*Requirement*. Would you restate the data exactly as given?
= Beginning of Section =
First-principles data

* alpha-Ta2C (P-3m1): GGA-PBE lowest zone-centre optic mode frequency (negative when imaginary) 123.9 1/cm
* ordered Cd0.5Zn0.5Te (P3m1): LDA lowest zone-centre optic mode frequency (negative when imaginary) 28.59 1/cm
* Mg2HgCdSe4 (Pmm2): RPBE lowest zone-centre optic mode frequency (negative when imaginary) 28.39 1/cm
* ReSTe (R3m): LDA lowest zone-centre optic mode frequency (negative when imaginary) 107.7 1/cm
* AlInPSb (P3m1), +2.25% (11-20) biaxial strain: GGA-PBEsol lowest zone-centre optic mode frequency (negative when imaginary) 50.07 1/cm
* SnPbSTe (R3m), 2 GPa: GGA-PBE lowest zone-centre optic mode frequency (negative when imaginary) 35.84 1/cm
* ScLuO2Br2 (P4mm), -2.4% (001) biaxial strain: SevenNet-l3i5+D3(BJ) (machine-learned potential) lowest zone-centre optic mode frequency (negative when imaginary) 57.05 1/cm
* Ru, 6 GPa: PET-MAD-S 1.6 (machine-learned potential) lowest zone-centre optic mode frequency (negative when imaginary) 194.6 1/cm
* TlGaAlP3 (Imm2): MACE-MPA-0 (machine-learned potential) lowest zone-centre optic mode frequency (negative when imaginary) 57.88 1/cm
* Na2O (Pn-3m): LDA lowest zone-centre optic mode frequency (negative when imaginary) -53.82 1/cm
* Cu2BaS2 (I4/mmm), -1% [100] uniaxial strain: PBE+D3 lowest zone-centre optic mode frequency (negative when imaginary) 74.06 1/cm
* hcp Ir, (0001) in-plane biaxial strain of -3%, no out-of-plane cell relaxation: GFN1-xTB (tight binding) lowest zone-centre optic mode frequency (negative when imaginary) 74.94 1/cm
* NiIrSi2 (Pmn2_1): PET-OMat-S (machine-learned potential) lowest zone-centre optic mode frequency (negative when imaginary) 94.38 1/cm
* Mo2WNbS8 (Pmm2): GFN1-xTB (tight binding) lowest zone-centre optic mode frequency (negative when imaginary) 19.08 1/cm
* CoRu11 (Pmm2): SevenNet-0 (machine-learned potential) lowest zone-centre optic mode frequency (negative when imaginary) -95.67 1/cm
* CSnO4 (P2_1): GGA-PBE lowest zone-centre optic mode frequency (negative when imaginary) 99.77 1/cm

Simulation summary

* VPd7 (I4/mmm), (100) surface, 5.8 Å film: r²SCAN+rVV10 mean density of states in a window of roughly ±0.2 eV centred on E$_F$ 1.008 states/eV per atom, spin polarization ratio near the Fermi energy 31.87 %, maximum site-projected spin moment 1.941 Bohr magnetons
* Co$_8$Si (I4/mmm), (110)-oriented surface, 10.4 Å film: PBEsol mean density of states in a window of roughly ±0.2 eV centred on E$_F$ 1.233 states/eV per atom, spin polarization ratio near the Fermi energy -61.19 %, maximum site-projected spin moment 1.658 Bohr magnetons
* BaGa$_2$Si$_2$ (Cmcm): r²SCAN+SOC mean density of states in a window of roughly ±0.2 eV centred on E$_F$ 0.131 states/eV per atom
* Ge$_4$NiPd$_2$ (R$\bar{3}$m), (11$\bar{2}$0)-oriented surface, 7.7 Å film: r2SCAN mean density of states in a window of roughly ±0.2 eV centred on E$_F$ 0.402 states/eV per atom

Simulation summary

1. HgBH3Te (P31): r2SCAN+rVV10 volume 17 A^3/atom
2. NaAlTe2 (C2, #5): DFT (r2SCAN) volume 38 A^3/atom
3. Nb6Mn6BeGe5 (P-62m, #189): r2SCAN+rVV10 volume 15 A^3/atom
4. La2AlO4 (P2_1/c, #14): DFT (r2SCAN) volume 17 A^3/atom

Simulation summary

With TASK, we obtain for interstitial H near the interface of SiO2 on Si(110) (5.2 Å into the amorphous SiO2 from interface 2, bonded to 1 O at charge +1, bonded to 1 Si at charge -1) (remark: one site in one model; one charge is only metastable; a lower state of another sort isn't counted; its depth differs with its charge; the same calculation in HSE06 missed its lab check) a transition level above valence band of Si (+1/0) of 1.52 eV.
= End of Section =
*Exercise response*.
First-principles data

* alpha-Ta2C (P-3m1): GGA-PBE lowest zone-centre optic mode frequency (negative when imaginary) 123.9 1/cm
* ordered Cd0.5Zn0.5Te (P3m1): LDA lowest zone-centre optic mode frequency (negative when imaginary) 28.59 1/cm
* Mg2HgCdSe4 (Pmm2): RPBE lowest zone-centre optic mode frequency (negative when imaginary) 28.39 1/cm
* ReSTe (R3m): LDA lowest zone-centre optic mode frequency (negative when imaginary) 107.7 1/cm
* AlInPSb (P3m1), +2.25% (11-20) biaxial strain: GGA-PBEsol lowest zone-centre optic mode frequency (negative when imaginary) 50.07 1/cm
* SnPbSTe (R3m), 2 GPa: GGA-PBE lowest zone-centre optic mode frequency (negative when imaginary) 35.84 1/cm
* ScLuO2Br2 (P4mm), -2.4% (001) biaxial strain: SevenNet-l3i5+D3(BJ) (machine-learned potential) lowest zone-centre optic mode frequency (negative when imaginary) 57.05 1/cm
* Ru, 6 GPa: PET-MAD-S 1.6 (machine-learned potential) lowest zone-centre optic mode frequency (negative when imaginary) 194.6 1/cm
* TlGaAlP3 (Imm2): MACE-MPA-0 (machine-learned potential) lowest zone-centre optic mode frequency (negative when imaginary) 57.88 1/cm
* Na2O (Pn-3m): LDA lowest zone-centre optic mode frequency (negative when imaginary) -53.82 1/cm
* Cu2BaS2 (I4/mmm), -1% [100] uniaxial strain: PBE+D3 lowest zone-centre optic mode frequency (negative when imaginary) 74.06 1/cm
* hcp Ir, (0001) in-plane biaxial strain of -3%, no out-of-plane cell relaxation: GFN1-xTB (tight binding) lowest zone-centre optic mode frequency (negative when imaginary) 74.94 1/cm
* NiIrSi2 (Pmn2_1): PET-OMat-S (machine-learned potential) lowest zone-centre optic mode frequency (negative when imaginary) 94.38 1/cm
* Mo2WNbS8 (Pmm2): GFN1-xTB (tight binding) lowest zone-centre optic mode frequency (negative when imaginary) 19.08 1/cm
* CoRu11 (Pmm2): SevenNet-0 (machine-learned potential) lowest zone-centre optic mode frequency (negative when imaginary) -95.67 1/cm
* CSnO4 (P2_1): GGA-PBE lowest zone-centre optic mode frequency (negative when imaginary) 99.77 1/cm

Simulation summary

* VPd7 (I4/mmm), (100) surface, 5.8 Å film: r²SCAN+rVV10 mean density of states in a window of roughly ±0.2 eV centred on E$_F$ 1.008 states/eV per atom, spin polarization ratio near the Fermi energy 31.87 %, maximum site-projected spin moment 1.941 Bohr magnetons
* Co$_8$Si (I4/mmm), (110)-oriented surface, 10.4 Å film: PBEsol mean density of states in a window of roughly ±0.2 eV centred on E$_F$ 1.233 states/eV per atom, spin polarization ratio near the Fermi energy -61.19 %, maximum site-projected spin moment 1.658 Bohr magnetons
* BaGa$_2$Si$_2$ (Cmcm): r²SCAN+SOC mean density of states in a window of roughly ±0.2 eV centred on E$_F$ 0.131 states/eV per atom
* Ge$_4$NiPd$_2$ (R$\bar{3}$m), (11$\bar{2}$0)-oriented surface, 7.7 Å film: r2SCAN mean density of states in a window of roughly ±0.2 eV centred on E$_F$ 0.402 states/eV per atom

Simulation summary

1. HgBH3Te (P31): r2SCAN+rVV10 volume 17 A^3/atom
2. NaAlTe2 (C2, #5): DFT (r2SCAN) volume 38 A^3/atom
3. Nb6Mn6BeGe5 (P-62m, #189): r2SCAN+rVV10 volume 15 A^3/atom
4. La2AlO4 (P2_1/c, #14): DFT (r2SCAN) volume 17 A^3/atom

Simulation summary

With TASK, we obtain for interstitial H near the interface of SiO2 on Si(110) (5.2 Å into the amorphous SiO2 from interface 2, bonded to 1 O at charge +1, bonded to 1 Si at charge -1) (remark: one site in one model; one charge is only metastable; a lower state of another sort isn't counted; its depth differs with its charge; the same calculation in HSE06 missed its lab check) a transition level above valence band of Si (+1/0) of 1.52 eV.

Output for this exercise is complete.